**Action item**: Only some lines are wanted. Transcribe, exactly, the lines below from the line with "Simulation summary" up to and including the line with "A: The energy of substitution is 0.61 eV.".

**Records shown**:
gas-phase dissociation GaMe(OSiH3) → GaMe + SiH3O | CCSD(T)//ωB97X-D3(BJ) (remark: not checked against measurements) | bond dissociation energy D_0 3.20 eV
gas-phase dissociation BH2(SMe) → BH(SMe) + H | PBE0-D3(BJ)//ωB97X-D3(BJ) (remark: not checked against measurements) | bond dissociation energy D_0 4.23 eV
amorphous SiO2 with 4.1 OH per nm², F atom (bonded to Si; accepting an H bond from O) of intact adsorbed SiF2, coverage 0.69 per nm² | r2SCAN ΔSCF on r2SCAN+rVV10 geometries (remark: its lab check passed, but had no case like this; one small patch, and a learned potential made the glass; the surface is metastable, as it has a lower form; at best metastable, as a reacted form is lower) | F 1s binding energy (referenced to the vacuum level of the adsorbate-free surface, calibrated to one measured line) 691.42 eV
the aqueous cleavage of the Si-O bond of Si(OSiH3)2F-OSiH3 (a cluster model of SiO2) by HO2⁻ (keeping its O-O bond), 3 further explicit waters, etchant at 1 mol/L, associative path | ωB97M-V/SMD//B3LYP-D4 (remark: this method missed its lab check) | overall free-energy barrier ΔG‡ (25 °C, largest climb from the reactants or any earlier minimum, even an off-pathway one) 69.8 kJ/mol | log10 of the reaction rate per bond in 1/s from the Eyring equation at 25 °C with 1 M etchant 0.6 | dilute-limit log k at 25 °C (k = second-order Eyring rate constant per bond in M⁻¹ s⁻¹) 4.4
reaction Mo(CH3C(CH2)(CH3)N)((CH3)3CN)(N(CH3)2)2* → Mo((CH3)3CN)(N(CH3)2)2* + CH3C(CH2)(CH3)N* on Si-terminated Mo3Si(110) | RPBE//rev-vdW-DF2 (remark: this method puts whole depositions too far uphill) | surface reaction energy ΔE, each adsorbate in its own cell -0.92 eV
==
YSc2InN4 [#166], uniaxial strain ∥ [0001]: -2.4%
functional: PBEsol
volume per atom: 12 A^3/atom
...
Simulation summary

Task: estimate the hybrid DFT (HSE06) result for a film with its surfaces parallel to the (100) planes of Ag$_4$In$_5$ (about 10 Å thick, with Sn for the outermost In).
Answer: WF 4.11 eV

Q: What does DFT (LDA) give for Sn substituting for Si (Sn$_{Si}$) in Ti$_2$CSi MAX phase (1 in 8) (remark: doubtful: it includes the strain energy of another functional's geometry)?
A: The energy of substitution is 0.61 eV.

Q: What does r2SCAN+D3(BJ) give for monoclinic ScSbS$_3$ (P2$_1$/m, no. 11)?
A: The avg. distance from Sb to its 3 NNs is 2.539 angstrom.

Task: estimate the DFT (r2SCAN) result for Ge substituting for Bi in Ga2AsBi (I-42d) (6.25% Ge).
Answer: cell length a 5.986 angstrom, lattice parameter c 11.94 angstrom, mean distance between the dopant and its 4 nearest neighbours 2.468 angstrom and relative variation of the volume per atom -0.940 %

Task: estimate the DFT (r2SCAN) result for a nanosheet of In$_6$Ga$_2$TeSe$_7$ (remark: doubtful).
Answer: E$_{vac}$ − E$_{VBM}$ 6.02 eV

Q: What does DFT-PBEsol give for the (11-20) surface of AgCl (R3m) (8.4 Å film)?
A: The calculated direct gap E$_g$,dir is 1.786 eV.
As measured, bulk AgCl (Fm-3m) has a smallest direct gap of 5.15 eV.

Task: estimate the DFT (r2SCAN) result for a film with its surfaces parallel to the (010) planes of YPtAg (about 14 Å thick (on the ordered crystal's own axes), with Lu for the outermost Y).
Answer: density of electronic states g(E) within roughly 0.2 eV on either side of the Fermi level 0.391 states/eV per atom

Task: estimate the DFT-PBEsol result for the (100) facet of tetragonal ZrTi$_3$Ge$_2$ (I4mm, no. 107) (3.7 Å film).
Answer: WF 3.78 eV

**Completed exercise**:
Simulation summary

Task: estimate the hybrid DFT (HSE06) result for a film with its surfaces parallel to the (100) planes of Ag$_4$In$_5$ (about 10 Å thick, with Sn for the outermost In).
Answer: WF 4.11 eV

Q: What does DFT (LDA) give for Sn substituting for Si (Sn$_{Si}$) in Ti$_2$CSi MAX phase (1 in 8) (remark: doubtful: it includes the strain energy of another functional's geometry)?
A: The energy of substitution is 0.61 eV.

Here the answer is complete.